Each line from the one containing "formation energy: -3.4 eV atom⁻¹" through the last line of the data below is to be written out verbatim, and nothing more.

(Data records)
===============
Properties predicted by machine learning (not first-principles results):

Calculations on the Sr6Mg9Sn9Au7 (10-2) surface (space group P21/m) with ML-r2SCAN yield a work function of 3.57 eV.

A fitted model's guesses for possibly hypothetical materials (not calculations)

ML-r2SCAN+U, with HSE06's ε∞ run on iron aluminate in I-42d, no. 122 finished: static permittivity = 8
an ML model of the study of adsorption in HSE06 (starting from r2SCAN's structures) run on Rb5Ba3Mn11O30 in P-1, (01-1) surface finished: adsorption energy of CO by HSE06 = -0.5 eV
ML-r2SCAN+rVV10 run on glassy Hf0.96Al0.04O0.773N0.805 (remark: a learned potential made the glass) finished: Young's modulus = 168 GPa
ML-DFT-r2SCAN run on a-Al2O3 with a LaSn overlayer (remark: a learned potential made the glass) finished: unrelaxed work of separation = 2.1 J/m²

A fitted model's guesses for known or invented materials (not calculations).

CaLuTaO₅ [C2]
functional: ML-HSE06
predicted band gap Eg: 5.5 eV

Mg₅(BO₃)₃F [Pnma], sulfur incorporated on the fluorine sublattice (SF)
functional: ML-r2SCAN with HSE06 band edges
remark: further charges may be stable
(0/-) defect level above the top of the valence band: 2.8 eV

In0.3125Ga0.6875As0.6875Sb0.3125/In0.8125Al0.0625Ga0.125As on InP(110)
functional: ML-HSE06+SOC
remark: this method failed a lab check
Ev(In₀.₃₁₂₅Ga₀.₆₈₇₅As₀.₆₈₇₅Sb₀.₃₁₂₅) - Ev(In₀.₈₁₂₅Al₀.₀₆₂₅Ga₀.₁₂₅As): 0.3 eV

Mg3Hg9Sb8 [P21/c], Sb vacancy
functional: ML-DD-RSH-CAM
remark: further charges may be stable
(0/-) defect level above the top of the valence band: 0.1 eV

AgCd2InSe4 [I-42m], Tm on Cd's site
functional: ML-r2SCAN+rVV10 with HSE06 band edges
remark: further charges may be stable; 4f levels left out
(+/0) defect level above the top of the valence band: 1.2 eV

amorphous B₂₆Co₄₂Fe₁₉Hf₁₃
functional: ML-r2SCAN
remark: a learned potential made the glass
mass per unit volume: 9.4 g/cc

amorphous Al₂O₃-ZrO₂-MgO (31.6 mol% Al₂O₃ and 17.1 mol% MgO, balance ZrO₂)
functional: ML-r2SCAN+rVV10
remark: a learned potential made the glass
formation energy: -3.4 eV atom⁻¹

crystalline Zr₃NbN₄ gate on HfSiO₄
functional: ML-r2SCAN
remark: a learned potential made the glass
ideal work of separation with unrelaxed surfaces: 1.4 J m⁻²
===============
- Task response -
formation energy: -3.4 eV atom⁻¹

crystalline Zr₃NbN₄ gate on HfSiO₄
functional: ML-r2SCAN
remark: a learned potential made the glass
ideal work of separation with unrelaxed surfaces: 1.4 J m⁻²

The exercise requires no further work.